What is being asked:
Search the material for "RPBE" and show all lines that contain it.

Available data:
━━━━━━

Crystal, Functional, Remark, Adatom migration barrier for hopping in the most favourable direction [eV]
single Cu adatom on a 2-ML pseudomorphic Ru film on Cu(111), RPBE, "not checked against measurements; the adatom is partly embedded, or the surface buckles under it; probably depends on the cell's size; the added element's arrangement is assumed", 0.859
"isolated Al adatom on H-covered Ru(0001) (1 ML H, fcc sites)", RPBE, the same calculation in r2SCAN+rVV10 missed its lab check on barriers, 0.208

━━━━━━

Response area:
single Cu adatom on a 2-ML pseudomorphic Ru film on Cu(111), RPBE, "not checked against measurements; the adatom is partly embedded, or the surface buckles under it; probably depends on the cell's size; the added element's arrangement is assumed", 0.859
"isolated Al adatom on H-covered Ru(0001) (1 ML H, fcc sites)", RPBE, the same calculation in r2SCAN+rVV10 missed its lab check on barriers, 0.208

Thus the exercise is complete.